INSTRUCTIONS FOR THE TASK: What you return should be each line of the data containing the string "surface".

PROVIDED MATERIAL:
+ + + + + + +
Calculated properties

crystal & system & theory & remark & ΔE_rem (minimum over sites found, any ligands supplied by the surface) [eV] \\
\hline
monolayer H-terminated Si(110) (one H per top Si atom) after uptake of a further 9.6 H atoms per nm² & removal of one surface atom as SiH3(g), surface area of 1.25 nm² per cell & r2SCAN+rVV10 & not checked against measurements; a rebuilt layer, which a real surface needn't reach; an upper bound & 3.20 \\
+ + + + + + +
TASK SOLUTION:
crystal & system & theory & remark & ΔE_rem (minimum over sites found, any ligands supplied by the surface) [eV] \\
monolayer H-terminated Si(110) (one H per top Si atom) after uptake of a further 9.6 H atoms per nm² & removal of one surface atom as SiH3(g), surface area of 1.25 nm² per cell & r2SCAN+rVV10 & not checked against measurements; a rebuilt layer, which a real surface needn't reach; an upper bound & 3.20 \\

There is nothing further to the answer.